▸ **WHAT IS NEEDED**
Could you reproduce the lines below from the one with "Ge 8.514 2.838 2.84" through the one with "Ge -0.001 17.031 2.838"? Keep both ends and add nothing.

________

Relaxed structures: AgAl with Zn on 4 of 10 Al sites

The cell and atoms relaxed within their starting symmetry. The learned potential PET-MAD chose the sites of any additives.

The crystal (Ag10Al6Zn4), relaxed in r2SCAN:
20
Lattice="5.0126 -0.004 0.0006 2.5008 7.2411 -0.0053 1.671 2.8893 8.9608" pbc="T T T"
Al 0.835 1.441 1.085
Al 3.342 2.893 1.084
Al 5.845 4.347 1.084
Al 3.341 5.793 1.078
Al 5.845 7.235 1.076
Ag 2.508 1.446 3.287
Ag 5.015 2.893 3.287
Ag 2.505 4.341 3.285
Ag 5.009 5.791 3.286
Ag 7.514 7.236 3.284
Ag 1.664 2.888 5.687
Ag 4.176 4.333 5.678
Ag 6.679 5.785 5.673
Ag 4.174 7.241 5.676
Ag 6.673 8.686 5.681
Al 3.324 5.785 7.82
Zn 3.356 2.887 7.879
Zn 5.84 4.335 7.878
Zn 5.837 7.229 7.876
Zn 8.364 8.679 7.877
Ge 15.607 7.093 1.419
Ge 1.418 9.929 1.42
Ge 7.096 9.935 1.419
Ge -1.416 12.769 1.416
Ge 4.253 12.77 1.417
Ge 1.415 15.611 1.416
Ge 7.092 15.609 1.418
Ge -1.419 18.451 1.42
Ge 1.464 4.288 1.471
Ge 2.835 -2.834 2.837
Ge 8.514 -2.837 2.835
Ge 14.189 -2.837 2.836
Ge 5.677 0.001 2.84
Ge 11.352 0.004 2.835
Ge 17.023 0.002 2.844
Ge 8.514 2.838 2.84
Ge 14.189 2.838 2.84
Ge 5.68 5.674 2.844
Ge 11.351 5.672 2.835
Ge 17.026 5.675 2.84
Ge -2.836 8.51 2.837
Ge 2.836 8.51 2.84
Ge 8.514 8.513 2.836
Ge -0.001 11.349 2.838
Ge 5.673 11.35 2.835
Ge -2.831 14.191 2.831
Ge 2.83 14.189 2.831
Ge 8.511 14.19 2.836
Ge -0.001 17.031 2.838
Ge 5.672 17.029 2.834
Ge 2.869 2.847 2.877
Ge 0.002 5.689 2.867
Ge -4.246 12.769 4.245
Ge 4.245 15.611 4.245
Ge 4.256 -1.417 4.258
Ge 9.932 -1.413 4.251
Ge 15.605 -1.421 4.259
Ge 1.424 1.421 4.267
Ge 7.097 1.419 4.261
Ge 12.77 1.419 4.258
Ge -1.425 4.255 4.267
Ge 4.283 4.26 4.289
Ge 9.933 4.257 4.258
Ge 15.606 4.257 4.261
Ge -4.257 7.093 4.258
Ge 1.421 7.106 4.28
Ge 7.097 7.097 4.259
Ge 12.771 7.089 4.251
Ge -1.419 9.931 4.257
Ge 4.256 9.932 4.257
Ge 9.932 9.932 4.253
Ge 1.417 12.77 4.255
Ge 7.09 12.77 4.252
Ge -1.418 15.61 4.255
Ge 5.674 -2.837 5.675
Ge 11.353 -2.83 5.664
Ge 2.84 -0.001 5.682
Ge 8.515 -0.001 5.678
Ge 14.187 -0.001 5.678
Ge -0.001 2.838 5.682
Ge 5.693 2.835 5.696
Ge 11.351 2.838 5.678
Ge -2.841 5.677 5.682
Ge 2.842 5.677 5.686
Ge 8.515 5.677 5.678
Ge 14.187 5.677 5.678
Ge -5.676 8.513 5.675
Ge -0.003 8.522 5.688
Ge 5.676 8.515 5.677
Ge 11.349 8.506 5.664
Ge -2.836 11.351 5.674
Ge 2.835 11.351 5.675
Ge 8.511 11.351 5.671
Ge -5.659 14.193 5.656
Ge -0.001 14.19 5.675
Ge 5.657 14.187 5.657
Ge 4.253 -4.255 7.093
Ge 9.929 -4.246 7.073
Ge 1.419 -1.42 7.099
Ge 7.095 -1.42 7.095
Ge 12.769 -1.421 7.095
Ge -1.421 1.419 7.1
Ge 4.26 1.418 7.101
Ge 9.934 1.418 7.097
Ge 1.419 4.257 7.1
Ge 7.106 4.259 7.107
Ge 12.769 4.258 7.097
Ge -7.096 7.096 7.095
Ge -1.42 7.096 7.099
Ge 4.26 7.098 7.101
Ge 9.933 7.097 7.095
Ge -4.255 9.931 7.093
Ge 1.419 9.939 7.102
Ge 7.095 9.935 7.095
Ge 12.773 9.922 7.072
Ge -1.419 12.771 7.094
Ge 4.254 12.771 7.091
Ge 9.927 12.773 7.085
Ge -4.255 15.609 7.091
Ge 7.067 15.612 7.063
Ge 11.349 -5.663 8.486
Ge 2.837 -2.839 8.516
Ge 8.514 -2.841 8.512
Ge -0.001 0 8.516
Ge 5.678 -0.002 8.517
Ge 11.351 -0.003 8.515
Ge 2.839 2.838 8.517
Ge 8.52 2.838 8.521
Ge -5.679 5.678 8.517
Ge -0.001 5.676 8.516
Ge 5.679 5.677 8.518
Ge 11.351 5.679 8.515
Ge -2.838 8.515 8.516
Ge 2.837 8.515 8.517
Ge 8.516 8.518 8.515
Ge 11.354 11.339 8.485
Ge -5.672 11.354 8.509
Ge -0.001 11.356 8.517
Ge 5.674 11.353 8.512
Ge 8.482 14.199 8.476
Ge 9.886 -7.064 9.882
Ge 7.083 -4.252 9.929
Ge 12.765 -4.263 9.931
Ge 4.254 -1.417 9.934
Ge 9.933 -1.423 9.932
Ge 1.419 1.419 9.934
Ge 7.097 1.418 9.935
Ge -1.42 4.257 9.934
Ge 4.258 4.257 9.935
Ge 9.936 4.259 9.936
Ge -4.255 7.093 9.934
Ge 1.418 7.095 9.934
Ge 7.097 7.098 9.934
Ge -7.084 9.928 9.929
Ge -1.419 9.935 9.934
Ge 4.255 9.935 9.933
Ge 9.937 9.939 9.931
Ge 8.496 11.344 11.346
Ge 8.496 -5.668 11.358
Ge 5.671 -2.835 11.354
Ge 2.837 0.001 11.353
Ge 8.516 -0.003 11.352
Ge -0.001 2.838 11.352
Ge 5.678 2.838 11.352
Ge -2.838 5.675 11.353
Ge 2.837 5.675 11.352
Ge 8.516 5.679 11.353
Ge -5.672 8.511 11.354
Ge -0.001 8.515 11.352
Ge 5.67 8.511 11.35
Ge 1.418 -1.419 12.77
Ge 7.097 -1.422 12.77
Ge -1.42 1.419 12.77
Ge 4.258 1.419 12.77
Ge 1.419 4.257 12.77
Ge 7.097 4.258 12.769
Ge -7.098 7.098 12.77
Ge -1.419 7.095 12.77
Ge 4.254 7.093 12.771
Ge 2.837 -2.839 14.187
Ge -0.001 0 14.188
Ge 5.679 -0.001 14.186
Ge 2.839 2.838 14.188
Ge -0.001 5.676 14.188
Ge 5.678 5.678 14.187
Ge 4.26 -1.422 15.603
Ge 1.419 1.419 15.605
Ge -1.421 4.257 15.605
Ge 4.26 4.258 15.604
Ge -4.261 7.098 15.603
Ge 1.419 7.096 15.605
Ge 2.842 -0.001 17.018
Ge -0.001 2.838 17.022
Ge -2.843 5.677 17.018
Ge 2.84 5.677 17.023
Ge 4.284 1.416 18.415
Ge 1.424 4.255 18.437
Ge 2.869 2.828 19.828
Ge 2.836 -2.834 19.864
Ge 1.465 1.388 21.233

________

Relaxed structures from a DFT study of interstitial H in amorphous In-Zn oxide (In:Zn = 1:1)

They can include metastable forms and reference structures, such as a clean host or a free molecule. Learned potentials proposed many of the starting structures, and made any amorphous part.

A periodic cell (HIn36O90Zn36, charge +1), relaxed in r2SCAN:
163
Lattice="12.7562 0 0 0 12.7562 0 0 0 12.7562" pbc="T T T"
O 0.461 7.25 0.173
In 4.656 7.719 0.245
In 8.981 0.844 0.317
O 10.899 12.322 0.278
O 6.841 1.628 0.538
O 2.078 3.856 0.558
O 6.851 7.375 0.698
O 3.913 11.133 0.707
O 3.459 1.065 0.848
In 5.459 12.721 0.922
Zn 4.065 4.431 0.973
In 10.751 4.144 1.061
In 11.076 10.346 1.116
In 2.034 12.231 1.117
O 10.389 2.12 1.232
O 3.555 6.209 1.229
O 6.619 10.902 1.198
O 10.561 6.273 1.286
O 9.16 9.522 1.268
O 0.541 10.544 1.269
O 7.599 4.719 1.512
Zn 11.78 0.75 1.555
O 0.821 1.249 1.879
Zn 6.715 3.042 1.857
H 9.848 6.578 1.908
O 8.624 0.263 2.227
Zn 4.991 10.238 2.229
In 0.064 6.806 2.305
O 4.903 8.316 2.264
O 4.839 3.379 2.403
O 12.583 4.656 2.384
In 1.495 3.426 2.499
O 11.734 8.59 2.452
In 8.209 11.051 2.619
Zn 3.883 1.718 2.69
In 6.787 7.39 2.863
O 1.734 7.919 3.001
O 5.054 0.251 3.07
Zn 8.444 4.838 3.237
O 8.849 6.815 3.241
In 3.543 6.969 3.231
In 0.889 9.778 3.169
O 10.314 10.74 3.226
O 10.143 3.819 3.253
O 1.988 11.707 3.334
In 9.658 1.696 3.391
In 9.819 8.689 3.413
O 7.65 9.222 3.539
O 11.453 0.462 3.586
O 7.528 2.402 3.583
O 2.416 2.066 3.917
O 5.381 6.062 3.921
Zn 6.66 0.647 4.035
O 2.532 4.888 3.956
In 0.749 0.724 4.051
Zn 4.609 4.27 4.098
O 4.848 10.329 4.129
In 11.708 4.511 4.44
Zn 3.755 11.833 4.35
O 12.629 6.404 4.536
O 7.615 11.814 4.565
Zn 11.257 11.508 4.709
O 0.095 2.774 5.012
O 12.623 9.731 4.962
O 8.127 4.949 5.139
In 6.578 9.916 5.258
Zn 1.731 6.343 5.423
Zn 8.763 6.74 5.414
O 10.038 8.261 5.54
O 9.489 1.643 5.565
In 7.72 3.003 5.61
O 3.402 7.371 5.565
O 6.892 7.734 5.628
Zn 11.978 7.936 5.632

________

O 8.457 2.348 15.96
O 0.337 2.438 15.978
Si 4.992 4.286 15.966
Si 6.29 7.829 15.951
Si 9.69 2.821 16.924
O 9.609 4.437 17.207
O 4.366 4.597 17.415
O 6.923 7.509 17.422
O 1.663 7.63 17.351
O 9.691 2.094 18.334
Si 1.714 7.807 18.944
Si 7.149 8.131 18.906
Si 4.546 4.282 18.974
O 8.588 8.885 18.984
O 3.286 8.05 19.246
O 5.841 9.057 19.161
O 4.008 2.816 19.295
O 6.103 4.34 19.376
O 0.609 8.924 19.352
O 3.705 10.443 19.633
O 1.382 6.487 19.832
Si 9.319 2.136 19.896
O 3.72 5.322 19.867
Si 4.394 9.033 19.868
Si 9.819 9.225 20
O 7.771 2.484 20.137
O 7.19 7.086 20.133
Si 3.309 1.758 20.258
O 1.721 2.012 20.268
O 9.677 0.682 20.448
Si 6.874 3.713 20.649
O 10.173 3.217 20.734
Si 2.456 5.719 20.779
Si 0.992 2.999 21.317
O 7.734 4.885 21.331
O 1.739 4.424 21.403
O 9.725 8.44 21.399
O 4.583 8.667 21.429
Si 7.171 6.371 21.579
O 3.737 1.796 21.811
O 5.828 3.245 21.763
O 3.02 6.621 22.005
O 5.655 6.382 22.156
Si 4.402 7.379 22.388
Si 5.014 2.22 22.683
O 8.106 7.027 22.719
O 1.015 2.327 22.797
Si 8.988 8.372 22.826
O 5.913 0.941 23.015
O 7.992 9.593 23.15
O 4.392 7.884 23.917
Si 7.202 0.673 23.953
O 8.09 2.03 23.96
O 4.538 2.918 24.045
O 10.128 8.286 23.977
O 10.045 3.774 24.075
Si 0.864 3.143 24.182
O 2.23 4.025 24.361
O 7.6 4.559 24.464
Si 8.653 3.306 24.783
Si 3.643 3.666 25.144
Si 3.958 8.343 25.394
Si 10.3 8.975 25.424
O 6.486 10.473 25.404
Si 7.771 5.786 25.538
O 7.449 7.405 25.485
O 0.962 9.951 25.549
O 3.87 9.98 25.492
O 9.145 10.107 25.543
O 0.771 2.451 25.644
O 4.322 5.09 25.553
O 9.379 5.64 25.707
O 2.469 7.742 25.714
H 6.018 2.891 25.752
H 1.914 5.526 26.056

________

▸ **RESPONSE BELOW**
Ge 8.514 2.838 2.84
Ge 14.189 2.838 2.84
Ge 5.68 5.674 2.844
Ge 11.351 5.672 2.835
Ge 17.026 5.675 2.84
Ge -2.836 8.51 2.837
Ge 2.836 8.51 2.84
Ge 8.514 8.513 2.836
Ge -0.001 11.349 2.838
Ge 5.673 11.35 2.835
Ge -2.831 14.191 2.831
Ge 2.83 14.189 2.831
Ge 8.511 14.19 2.836
Ge -0.001 17.031 2.838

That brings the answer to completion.